[TASK TO CARRY OUT]: Give back all of the data verbatim.

[DATA EXCERPT]:
Calculated properties

crystal & system & functional & result \\
\hline
[Zn(NH$_3$)$_3$(H$_2$O)$_3$]²⁺(aq) & distorted octahedral coordination, spin singlet & ωB97M-V/SMD//B3LYP-D4 with no outer waters & intrinsic atomic orbital charge on Zn 1.54 e; mean intrinsic atomic orbital charge per ammonia ligand 0.10 e; mean intrinsic atomic orbital charge per water ligand 0.05 e; intrinsic atomic orbital charge on the most positive H 0.426 e \\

[TASK ANSWER]:
Calculated properties

crystal & system & functional & result \\
\hline
[Zn(NH$_3$)$_3$(H$_2$O)$_3$]²⁺(aq) & distorted octahedral coordination, spin singlet & ωB97M-V/SMD//B3LYP-D4 with no outer waters & intrinsic atomic orbital charge on Zn 1.54 e; mean intrinsic atomic orbital charge per ammonia ligand 0.10 e; mean intrinsic atomic orbital charge per water ligand 0.05 e; intrinsic atomic orbital charge on the most positive H 0.426 e \\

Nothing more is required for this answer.